- Aim of the exercise
Look through the material below and copy exactly the lines from the line with "Q: What does RPBE//rev-vdW-DF2" to the line with "A: The reaction", those two lines included.

------

Simulation summary

Within r2SCAN, tetragonal TiNH in #129 is found to have an a of 3.491 angstrom, a unit-cell parameter c of 4.681 angstrom, a density of 3.661 g/cm^3, a mean nearest-neighbour (NN) spacing of 2.067 angstrom and an average distance d<sub>avg</sub> from Ti to the 8 nearest atoms of 2.111 angstrom.
Within r2SCAN+D3(BJ)-ATM, the (100) surface of Ag3AsS4 in I-42m (14.1 Å film) is found to have a specific surface energy of 0.5 J m-2.
cubic ZrCo<sub>2</sub>Al in #221 was studied in PBEsol, where its total magnetic moment per atom equals 0.2 μ_B/atom. In the lab, ZrCo2Al (L2_1, Fm-3m) shows a saturation moment per atom of 0.152 μB.
A substitutional Ca impurity at the Sr site (3-fold site) in hexagonal Sr<sub>5</sub>Bi<sub>3</sub> in #193 (1 in 20) was studied in HSEsol, where its density of states within about 0.4 eV of the Fermi energy equals 0.236 states/eV per atom.
Within r2SCAN+D3(BJ), a substitutional As impurity at the S site (site 4 of 8) in trigonal WMo<sub>2</sub>VS<sub>8</sub> in #156 (1 in 24) is found to have a density of states within about 0.4 eV of the Fermi energy of 0.158 states/eV per atom, a spin polarization near the Fermi level of 24.33 %, a net spin magnetic moment per cell of 2.586 Bohr magnetons and a max. atomic spin moment m<sub>s</sub> of 0.839 Bohr magnetons.
monoclinic MnAu<sub>8</sub>Cu<sub>2</sub> in #12 was studied in r2SCAN, where its density of states within about 0.4 eV of the Fermi energy equals 0.282 states/eV per atom, its spin polarization near the Fermi level equals -2.95 % and its max. atomic spin moment m<sub>s</sub> equals 4.376 Bohr magnetons.
A substitutional Sr impurity at the Ba site (4-fold site) in orthorhombic Ba<sub>5</sub>Ga<sub>2</sub>Sb in #69 (1 in 20) was studied in r2SCAN, where its a equals 12.35 angstrom, its cell parameter along the b axis equals 12.36 angstrom, its unit-cell parameter c equals 16.82 angstrom, its average nearest-neighbor distance at the 4-coordinate dopant site equals 3.533 angstrom and its change in average atomic volume equals -0.403 %.
An ultrathin sheet of orthorhombic WSSe in #51 (4 layers) was studied in PBEsol, where its EA equals 4.0 eV.
orthorhombic LaIrAl in #62 was studied in rev-vdW-DF2, where its density of states within about 0.4 eV of the Fermi energy equals 0.596 states/eV per atom.
Within PET-MAD-S 1.6 (machine-learned potential), orthorhombic Pd<sub>6</sub>AuIn<sub>5</sub> in #71 is found to have a G<sub>VRH</sub> of 24.94 GPa, an isotropic Young's modulus in the Voigt–Reuss–Hill (VRH) scheme of 69.99 GPa, an isotropic Poisson ratio (VRH) of 0.403, a polycrystalline longitudinal sound velocity of 3.689 km/s, a transverse wave speed c<sub>T</sub> in a polycrystalline solid of 1.484 km/s and a Debye temperature from elastic constants of 193.8 K.
Within HSE06, Pb4SnSe2Te3 in Cm is found to have a computed smallest direct gap of 0.876 eV.
Within PBEsol, Se substituting for As (site 4 of 8) in In3Ga2Al3As8 in Cm (1 in 24) is found to have a computed energy of the lowest unoccupied state relative to the highest occupied state of 0.000 eV.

Calculated properties

Formula  System  Theory  Remark  log10 of the upper limit to the rate constant in s⁻¹ at 300 °C in 100 Pa of N₂
gas-phase reaction SiCl3N(C(CH3)(NCH3))(CH3) → SiCl3NC(CH3)(NCH3) + CH3  -  a collision-limit estimate on r²SCAN-D4//PBE0-D3(BJ) with Lindemann falloff  not checked against measurements  -9.4
the gas-phase reaction Rh(acac)(cod) → Rh(cyclo[CH2CH2CHCHCH2CHCHCH])(acac) + H  acac: acetylacetonate, cod: 1,5-cyclooctadiene  a collision-limit estimate on r²SCAN-D4//PBE0-D3(BJ) with Lindemann falloff  not checked against measurements  -14.4
gas-phase reaction Al(CH3CH(CH2)CH3)Cl2 → AlCl2 + CH3CH(CH2)CH3  -  a collision-limit estimate on PBE0-D3(BJ) with Lindemann falloff  not checked against measurements  -9.6
gas-phase reaction AlH2(CH3CH(CH3)O) → AlH(CH3CH(CH3)O) + H  -  a collision-limit estimate on CCSD(T)//PBE0-D3(BJ) with Lindemann falloff  not checked against measurements  -15.6
gas-phase reaction CoH(PF3)4 → Co(PF3)4 + H  -  a collision-limit estimate on ωB97M-V//PBE0-D3(BJ) with Lindemann falloff  not checked against measurements  -8.4
the gas-phase reaction CH3N(CH3)CHO → CH3N(CH2)CHO + H  -  a collision-limit estimate on ωB97M(2)//PBE0-D3(BJ) with Lindemann falloff  not checked against measurements  -18.9
gas-phase reaction PtF3 → PtF2 + F  -  a collision-limit estimate on CCSD(T)//PBE0-D3(BJ) with Lindemann falloff  not checked against measurements; spin-orbit coupling is treated only roughly  -6.6
gas-phase reaction MoOBr4 → MoOBr3 + Br  -  a collision-limit estimate on r²SCAN-D4//PBE0-D3(BJ) with Lindemann falloff  not checked against measurements  0.7
the gas-phase reaction MoHCp(CO)3 → MoCp(CO)3 + H  -  a collision-limit estimate on PBE0-D3(BJ) with Lindemann falloff  not checked against measurements  -8.8
gas-phase reaction Al(CH3CH(CH2)CH3)2(CH3O) → Al(CH3CH(CH2)CH3)2 + CH3O  -  a collision-limit estimate on r²SCAN-D4//PBE0-D3(BJ) with Lindemann falloff  not checked against measurements  -22.9
the gas-phase reaction Ni(CH2CHCH2)Cp → Ni(CH2CHCH2) + Cp  -  a collision-limit estimate on CCSD(T)//PBE0-D3(BJ) with Lindemann falloff  not checked against measurements; a large T1 diagnostic  -20.0
gas-phase reaction cyclo[C(CCH)CHCHCHCHCH] → cyclo[C(CCH)CHCCHCHCH] + H  -  a collision-limit estimate on PBE0-D3(BJ) with Lindemann falloff  not checked against measurements  -24.5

{"formula": "AsFeTa", "sg": "P-62m, #189", "xc": "MS1", "remark": "doubtful: it relaxed to a cell whose proportions differ from the given one's by over 8%", "net magnetic moment [μB per atom]": 0.6}
{"formula": "Au3Ba2Ga4Pd", "sg": "P-4m2, #115", "xc": "PET-OMat-S (machine-learned potential)", "formation energy [eV per atom]": -0.6}
{"formula": "CoHf2Sn2Zr4", "sg": "Amm2, #38", "xc": "r²SCAN", "formation energy [eV per atom]": -0.4}
{"formula": "MnNi4Pd2Pt", "sg": "P4/mmm, #123", "xc": "HSE06", "remark": "doubtful: it includes the strain energy of another functional's geometry", "formation energy [eV per atom]": -0.3}
{"formula": "H4I4SeSn4Te3", "sg": "R3m, #160", "xc": "SCAN+rVV10", "remark": "doubtful: it includes the strain energy of another functional's geometry", "formation energy [eV per atom]": 0.0}
{"formula": "BeHg3S4", "sg": "P-43m, #215", "xc": "PBEsol", "bulk modulus [GPa]": 68}
{"formula": "C26H12S8", "sg": "P-1", "case": "at 2 GPa", "xc": "LDA", "remark": "doubtful", "mean electron effective mass [electron masses]": 1.82}
{"formula": "SeTeZr", "sg": "P6_3mc, #186", "xc": "TM", "remark": "doubtful: it includes the strain energy of another functional's geometry", "formation energy [eV per atom]": -1.2}
{"formula": "Ta4Se3S5", "sg": "R3m", "xc": "rev-vdW-DF2", "density of states within about 0.4 eV of the Fermi level [states/eV per atom]": 0.470}
{"formula": "HfO10Ti2Zr2", "sg": "R3m, #160", "case": "pressure: 5 GPa", "xc": "PBEsol", "volume [Å³ per atom]": 10}
{"formula": "CoHf3SSeTi3", "sg": "P-6, #174", "case": "biaxially strained by -1.6% in the (0001) plane", "xc": "r²SCAN", "remark": "doubtful", "energy relative to the unstrained cell [meV/atom]": 6.517}
{"formula": "Mg2TiSiN4", "sg": "Pmc21", "xc": "SevenNet-l3i5 (machine-learned potential)", "shear modulus (Hill average) [GPa]": 68.20, "Young's modulus (Hill average) [GPa]": 176.6, "highest zone-centre vibration of the computed cell [cm⁻¹]": 840.6, "energy relative to the Pmn21 order [meV/atom]": -3.476, "Poisson's ratio (Hill average)": 0.295, "longitudinal speed of sound in a polycrystal [km/s]": 8.546}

Computed values

| Compound | Space group | Case | Functional | Lattice constant a [Å] | Lattice constant b [Å] | Lattice constant c [Å] | Density [g/cm³] | Mean distance to the nearest neighbour [Å] | Shortest distance from S to its first shell of neighbours [Å] |
|---|---|---|---|---|---|---|---|---|---|
| ZrWMo2S8 | Pmm2 | -1% uniaxial strain along [100] | PBE+D3(BJ) | 3.196 | 12.00 | 5.650 | 5.544 | 2.420 | 2.399 |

First-principles data

r²SCAN+SOC gives CsScP2Se3S4 (space group C2) a r2SCAN gap with the coupling of 1.99 eV.

DFT-r2SCAN gives the Y-Mg-In compound Y3MgIn2 (space group P4/mmm) a width of hyperbolic range of 0.00 eV and a mean interband ε2 from 800 to 2500 nm of 26.

r²SCAN shifted to the HSE06 gap gives CuAsO4 (space group I4_1md) a computed onset above band gap of 0.21 eV, an onset of direct absorption at 10 per μm of 2.05 eV and an efficiency of an ideal solar cell 0.5 μm thick by direct absorption of 19.3 %.

GW (G0W0 from r²SCAN) predicts that ScGa7N8 (scandium gallium nitride) (space group Cm) has a computed band gap of 3.57 eV.

DFT-HSE06 predicts that C15H17N3O4 (space group P-1) has a computed band gap of 3.52 eV.

DFT-r2SCAN gives the Ta-W-Zn compound Ta5W4Zn (space group P4/mmm) a unscreened plasma energy of free electrons of 4.98 eV, a least unscreened plasma energy over polarisations of 2.83 eV, a lowest plasmon of 23.04 eV, a plasmonic quality −ε1/ε2 at 633 nm of 0.01, a sunlight absorbed by an opaque piece of 39 % and a daylight through a 10 nm film of 20 %.

DFT-r2SCAN predicts that the Ta-W-Mo compound TaW4Mo3 (space group Pmmm) has an absorption of a small sphere in water (400 to 700 nm) of 10 μm²/μm³ and an absorption of a small sphere in water (700 to 1350 nm) of 4.3 μm²/μm³.

DFT-r2SCAN gives the Zr-Pd-Cu compound ZrPd2Cu (space group Pmmn) a resistivity times mean free path along worst axis of 22.4 ×10⁻¹⁶ Ω m².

Task: estimate the B3LYP-D4/C-PCM result for the intermediate in the aqueous cleavage of the In-Sb bond of In(OH)2(H2O)-SbH2 (a cluster model of InSb) by water (3 further explicit waters, in pure water, hydrolysis; at this point: with the bond whole and no new group other than water on the metal).
Answer: In-Sb distance (bond to the leaving group) 3.115 Å

Task: estimate the PBEsol ΔSCF on r²SCAN+rVV10 geometries result for a surface Hf atom (bonded to 4 O and 2 F, and to Cl of the adsorbate; 1.0 Å below the adsorbate-free surface's top heavy atom) beside intact adsorbed MoO2Cl2 on fluorinated monoclinic HfO2(001) with 7.6 × 10¹⁴ bridging F atoms/cm² (adsorbed at a surface density of 0.95 × 10¹⁴ per cm²) (remark: its lab check passed, but had no case like this; one of several forms of this termination; the surface is metastable, as it has a lower form; partly dissociated, with a bond stretched by over 18%; its calibration, in a metal, may not carry over; less sure for a transition metal in a compound).
Answer: core-level Hf 4f7/2 binding energy (from the vacuum level of the adsorbate-free surface, calibrated to one measured line) 22.71 eV

Task: estimate the CCSD(T)//ωB97X-D3(BJ) result for the gas-phase dissociative electron attachment e⁻ + HfCl3(SMe) → HfCl3 + SMe⁻ (remark: not checked against measurements).
Answer: thermochemical threshold energy at 0 K 2.07 eV

Task: estimate the r²SCAN+rVV10//rev-vdW-DF2 result for bond cleavage in Ta(NH2)Cl2* yielding Ta(NH)Cl2* + H* on ε-TaN(10-11) terminated by N atoms (remark: this method puts whole depositions too far uphill).
Answer: reaction energy (each species adsorbed separately) -1.46 eV

Task: estimate the r²SCAN ΔSCF on r²SCAN+rVV10 geometries result for an N atom (in C6H19AlN3; bonded to 2 C and Al, and to Al of the surface) of reacted Al(NMe2)3 (turned into C6H19AlN3 (with H from the slab, on Al and O)) on non-crystalline Al2O3 carrying 7.2 OH per nm² of surface (adsorbed at a surface density of 0.90 × 10¹⁴ per cm²) (remark: its lab check passed, but had no case like this; one small patch, and a learned potential made the glass; the surface is metastable, as it has a lower form; other products may be lower).
Answer: core-level N 1s binding energy (from the vacuum level of the adsorbate-free surface, calibrated to one measured line) 404.14 eV

Task: estimate the CCSD(T)//ωB97X-D3(BJ) result for the gas-phase ion-pair formation e⁻ + HfCl(OEt) → HfCl⁺ + OEt⁻ + e⁻ (remark: not checked against measurements; the spin-orbit correction may lower a closed shell slightly too much).
Answer: thermochemical threshold energy at 0 K 10.88 eV

Q: What does RPBE//rev-vdW-DF2 give for the bond scission of adsorbed CH3C(CH2)N that gives CH3C(CH)N* and H* on tungsten (110) (remark: not checked against measurements)?
A: The reaction energy (each species adsorbed separately) is -0.55 eV.

Q: What does PBEsol + Landauer transport give for Ag at the Σ9 (221)[1-10] symmetric tilt grain boundary in fcc Cu (substituting for Cu, 1.3 solute atoms per nm²) (remark: the same calculation in r2SCAN missed its lab check on pure metals' clean boundaries)?
A: The specific resistance added to the clean boundary's is 0.006 fΩ m², the specific resistance is 0.251 fΩ m², the mean electron reflection probability is 22.3 % and the Landauer conductance per area is 0.8858 ×10¹⁵ S/m².

Q: What does r²SCAN-D4//ωB97X-D3(BJ) give for the electron-impact fragmentation of SnCl3Br gas into the cation SnCl2Br⁺ and the atomic anion Cl⁻ (remark: not checked against measurements)?
A: The thermochemical threshold energy at 0 K is 8.48 eV.

Task: estimate the rev-vdW-DF2 result for the decomposition of chemisorbed or physisorbed HCN to surface-bound CH and N on Al/Ir-terminated IrAl(110) (remark: this method missed its lab check).
Answer: activation barrier from the adsorbed reactant 1.39 eV and energy of the transition state relative to the gas-phase reactant 0.14 eV

Q: What does r²SCAN+rVV10 give for one H2 molecule in porous organosilicate glass (SiCOH) with two methyl groups to three Si (modelled as Si27C18O45H54) (at one cell's bottleneck, centred 2.85 Å from the nearest atom of the undisturbed glass, closest contact H to H 2.73 Å, at the transition state) (remark: the glass is a bond-switching model; the gas only turns or shifts at the saddle; a lower path may be missing; the top is approximate, as no saddle converged)?
A: The Bader charge of the molecule is 0.00 e, the bond length in the molecule is 0.744 Å, the largest displacement of an atom of the glass is 0.06 Å and the strain energy of the glass is 0.00 eV.

Task: estimate the PBE0-D3(BJ)//ωB97X-D3(BJ) result for the gas-phase dissociative ionization e⁻ + ZrOBr2 → ZrOBr + Br⁺ + 2 e⁻ (remark: not checked against measurements).
Answer: thermochemical threshold energy at 0 K 16.12 eV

Computed values

compound & symmetry & case & functional & remark & calculated band gap [eV] \\
\hline
LaGaN₂ & No. 152 & [0001] axis strained by -3.6%, remaining dimensions unchanged & DD-r2SCANH & - & 4.2 \\
Ba₂RuZnO₆ & No. 225 & - & vdW-DF2 & not the ground state & 0.0 \\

------

- Answer for the task
Q: What does RPBE//rev-vdW-DF2 give for the bond scission of adsorbed CH3C(CH2)N that gives CH3C(CH)N* and H* on tungsten (110) (remark: not checked against measurements)?
A: The reaction energy (each species adsorbed separately) is -0.55 eV.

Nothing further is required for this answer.